Task item —
Return the records below exactly as they are written.

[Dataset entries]
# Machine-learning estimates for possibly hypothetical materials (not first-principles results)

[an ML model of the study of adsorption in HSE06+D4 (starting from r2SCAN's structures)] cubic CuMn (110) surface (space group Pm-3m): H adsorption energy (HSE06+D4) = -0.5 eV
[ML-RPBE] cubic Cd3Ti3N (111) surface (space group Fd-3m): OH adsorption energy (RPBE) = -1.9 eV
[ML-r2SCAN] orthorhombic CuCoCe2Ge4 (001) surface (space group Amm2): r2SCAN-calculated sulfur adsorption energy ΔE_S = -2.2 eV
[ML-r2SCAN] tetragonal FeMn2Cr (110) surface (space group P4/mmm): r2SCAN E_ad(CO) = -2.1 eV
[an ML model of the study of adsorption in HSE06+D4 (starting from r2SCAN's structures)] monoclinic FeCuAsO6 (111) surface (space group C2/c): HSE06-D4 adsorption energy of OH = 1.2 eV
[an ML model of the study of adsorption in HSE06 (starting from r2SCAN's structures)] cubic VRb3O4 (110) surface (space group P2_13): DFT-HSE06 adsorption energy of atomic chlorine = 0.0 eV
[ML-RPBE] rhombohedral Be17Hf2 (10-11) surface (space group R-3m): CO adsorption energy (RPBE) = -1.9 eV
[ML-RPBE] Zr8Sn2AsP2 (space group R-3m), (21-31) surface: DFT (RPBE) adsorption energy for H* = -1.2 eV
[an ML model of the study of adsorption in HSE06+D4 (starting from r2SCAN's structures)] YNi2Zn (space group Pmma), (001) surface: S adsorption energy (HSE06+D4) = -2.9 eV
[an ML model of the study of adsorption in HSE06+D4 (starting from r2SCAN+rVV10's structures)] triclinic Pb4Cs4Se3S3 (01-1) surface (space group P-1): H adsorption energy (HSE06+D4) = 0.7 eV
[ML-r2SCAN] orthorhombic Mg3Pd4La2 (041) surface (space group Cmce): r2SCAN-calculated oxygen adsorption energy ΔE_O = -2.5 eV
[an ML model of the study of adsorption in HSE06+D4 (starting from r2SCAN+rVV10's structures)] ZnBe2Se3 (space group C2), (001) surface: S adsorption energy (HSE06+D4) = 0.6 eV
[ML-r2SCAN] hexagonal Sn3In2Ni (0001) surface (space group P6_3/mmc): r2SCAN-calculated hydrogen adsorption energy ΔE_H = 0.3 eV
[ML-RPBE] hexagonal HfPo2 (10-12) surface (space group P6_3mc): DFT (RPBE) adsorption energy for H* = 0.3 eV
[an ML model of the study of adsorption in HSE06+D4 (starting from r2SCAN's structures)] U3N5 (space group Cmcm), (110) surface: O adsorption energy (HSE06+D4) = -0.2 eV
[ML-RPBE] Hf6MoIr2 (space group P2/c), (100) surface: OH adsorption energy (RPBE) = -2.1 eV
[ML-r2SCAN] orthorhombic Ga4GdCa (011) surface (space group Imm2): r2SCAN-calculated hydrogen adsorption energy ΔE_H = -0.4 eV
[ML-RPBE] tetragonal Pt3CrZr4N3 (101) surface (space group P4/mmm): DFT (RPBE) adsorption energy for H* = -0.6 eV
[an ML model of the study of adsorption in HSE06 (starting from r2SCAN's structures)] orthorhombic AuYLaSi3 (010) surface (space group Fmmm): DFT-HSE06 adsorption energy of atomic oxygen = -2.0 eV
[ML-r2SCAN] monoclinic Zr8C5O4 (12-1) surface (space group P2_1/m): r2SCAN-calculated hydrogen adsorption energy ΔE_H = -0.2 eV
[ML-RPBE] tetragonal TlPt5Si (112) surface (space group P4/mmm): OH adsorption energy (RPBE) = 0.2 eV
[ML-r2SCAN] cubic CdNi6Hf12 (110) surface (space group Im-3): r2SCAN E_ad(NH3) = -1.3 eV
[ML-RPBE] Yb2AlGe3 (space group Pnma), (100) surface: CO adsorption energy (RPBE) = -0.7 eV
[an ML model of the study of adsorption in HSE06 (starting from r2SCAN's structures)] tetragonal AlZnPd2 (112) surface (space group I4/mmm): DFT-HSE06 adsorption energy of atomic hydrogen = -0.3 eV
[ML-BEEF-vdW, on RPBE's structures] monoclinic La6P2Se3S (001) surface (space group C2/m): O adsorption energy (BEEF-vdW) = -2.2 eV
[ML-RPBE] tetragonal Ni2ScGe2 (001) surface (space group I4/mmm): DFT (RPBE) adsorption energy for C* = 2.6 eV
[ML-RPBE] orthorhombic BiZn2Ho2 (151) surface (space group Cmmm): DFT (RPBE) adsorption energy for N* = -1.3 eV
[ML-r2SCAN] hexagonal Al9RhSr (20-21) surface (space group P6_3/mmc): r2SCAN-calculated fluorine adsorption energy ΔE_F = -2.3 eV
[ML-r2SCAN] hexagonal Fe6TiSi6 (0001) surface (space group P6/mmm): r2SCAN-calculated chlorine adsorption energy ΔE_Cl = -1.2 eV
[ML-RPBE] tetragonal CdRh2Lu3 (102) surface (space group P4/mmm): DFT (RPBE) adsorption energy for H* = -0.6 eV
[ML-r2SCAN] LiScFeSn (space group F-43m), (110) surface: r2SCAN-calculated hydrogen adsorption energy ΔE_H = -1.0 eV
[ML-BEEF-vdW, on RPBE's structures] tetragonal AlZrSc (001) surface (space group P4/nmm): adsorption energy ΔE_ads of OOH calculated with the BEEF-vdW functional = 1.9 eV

Task response —
# Machine-learning estimates for possibly hypothetical materials (not first-principles results)

[an ML model of the study of adsorption in HSE06+D4 (starting from r2SCAN's structures)] cubic CuMn (110) surface (space group Pm-3m): H adsorption energy (HSE06+D4) = -0.5 eV
[ML-RPBE] cubic Cd3Ti3N (111) surface (space group Fd-3m): OH adsorption energy (RPBE) = -1.9 eV
[ML-r2SCAN] orthorhombic CuCoCe2Ge4 (001) surface (space group Amm2): r2SCAN-calculated sulfur adsorption energy ΔE_S = -2.2 eV
[ML-r2SCAN] tetragonal FeMn2Cr (110) surface (space group P4/mmm): r2SCAN E_ad(CO) = -2.1 eV
[an ML model of the study of adsorption in HSE06+D4 (starting from r2SCAN's structures)] monoclinic FeCuAsO6 (111) surface (space group C2/c): HSE06-D4 adsorption energy of OH = 1.2 eV
[an ML model of the study of adsorption in HSE06 (starting from r2SCAN's structures)] cubic VRb3O4 (110) surface (space group P2_13): DFT-HSE06 adsorption energy of atomic chlorine = 0.0 eV
[ML-RPBE] rhombohedral Be17Hf2 (10-11) surface (space group R-3m): CO adsorption energy (RPBE) = -1.9 eV
[ML-RPBE] Zr8Sn2AsP2 (space group R-3m), (21-31) surface: DFT (RPBE) adsorption energy for H* = -1.2 eV
[an ML model of the study of adsorption in HSE06+D4 (starting from r2SCAN's structures)] YNi2Zn (space group Pmma), (001) surface: S adsorption energy (HSE06+D4) = -2.9 eV
[an ML model of the study of adsorption in HSE06+D4 (starting from r2SCAN+rVV10's structures)] triclinic Pb4Cs4Se3S3 (01-1) surface (space group P-1): H adsorption energy (HSE06+D4) = 0.7 eV
[ML-r2SCAN] orthorhombic Mg3Pd4La2 (041) surface (space group Cmce): r2SCAN-calculated oxygen adsorption energy ΔE_O = -2.5 eV
[an ML model of the study of adsorption in HSE06+D4 (starting from r2SCAN+rVV10's structures)] ZnBe2Se3 (space group C2), (001) surface: S adsorption energy (HSE06+D4) = 0.6 eV
[ML-r2SCAN] hexagonal Sn3In2Ni (0001) surface (space group P6_3/mmc): r2SCAN-calculated hydrogen adsorption energy ΔE_H = 0.3 eV
[ML-RPBE] hexagonal HfPo2 (10-12) surface (space group P6_3mc): DFT (RPBE) adsorption energy for H* = 0.3 eV
[an ML model of the study of adsorption in HSE06+D4 (starting from r2SCAN's structures)] U3N5 (space group Cmcm), (110) surface: O adsorption energy (HSE06+D4) = -0.2 eV
[ML-RPBE] Hf6MoIr2 (space group P2/c), (100) surface: OH adsorption energy (RPBE) = -2.1 eV
[ML-r2SCAN] orthorhombic Ga4GdCa (011) surface (space group Imm2): r2SCAN-calculated hydrogen adsorption energy ΔE_H = -0.4 eV
[ML-RPBE] tetragonal Pt3CrZr4N3 (101) surface (space group P4/mmm): DFT (RPBE) adsorption energy for H* = -0.6 eV
[an ML model of the study of adsorption in HSE06 (starting from r2SCAN's structures)] orthorhombic AuYLaSi3 (010) surface (space group Fmmm): DFT-HSE06 adsorption energy of atomic oxygen = -2.0 eV
[ML-r2SCAN] monoclinic Zr8C5O4 (12-1) surface (space group P2_1/m): r2SCAN-calculated hydrogen adsorption energy ΔE_H = -0.2 eV
[ML-RPBE] tetragonal TlPt5Si (112) surface (space group P4/mmm): OH adsorption energy (RPBE) = 0.2 eV
[ML-r2SCAN] cubic CdNi6Hf12 (110) surface (space group Im-3): r2SCAN E_ad(NH3) = -1.3 eV
[ML-RPBE] Yb2AlGe3 (space group Pnma), (100) surface: CO adsorption energy (RPBE) = -0.7 eV
[an ML model of the study of adsorption in HSE06 (starting from r2SCAN's structures)] tetragonal AlZnPd2 (112) surface (space group I4/mmm): DFT-HSE06 adsorption energy of atomic hydrogen = -0.3 eV
[ML-BEEF-vdW, on RPBE's structures] monoclinic La6P2Se3S (001) surface (space group C2/m): O adsorption energy (BEEF-vdW) = -2.2 eV
[ML-RPBE] tetragonal Ni2ScGe2 (001) surface (space group I4/mmm): DFT (RPBE) adsorption energy for C* = 2.6 eV
[ML-RPBE] orthorhombic BiZn2Ho2 (151) surface (space group Cmmm): DFT (RPBE) adsorption energy for N* = -1.3 eV
[ML-r2SCAN] hexagonal Al9RhSr (20-21) surface (space group P6_3/mmc): r2SCAN-calculated fluorine adsorption energy ΔE_F = -2.3 eV
[ML-r2SCAN] hexagonal Fe6TiSi6 (0001) surface (space group P6/mmm): r2SCAN-calculated chlorine adsorption energy ΔE_Cl = -1.2 eV
[ML-RPBE] tetragonal CdRh2Lu3 (102) surface (space group P4/mmm): DFT (RPBE) adsorption energy for H* = -0.6 eV
[ML-r2SCAN] LiScFeSn (space group F-43m), (110) surface: r2SCAN-calculated hydrogen adsorption energy ΔE_H = -1.0 eV
[ML-BEEF-vdW, on RPBE's structures] tetragonal AlZrSc (001) surface (space group P4/nmm): adsorption energy ΔE_ads of OOH calculated with the BEEF-vdW functional = 1.9 eV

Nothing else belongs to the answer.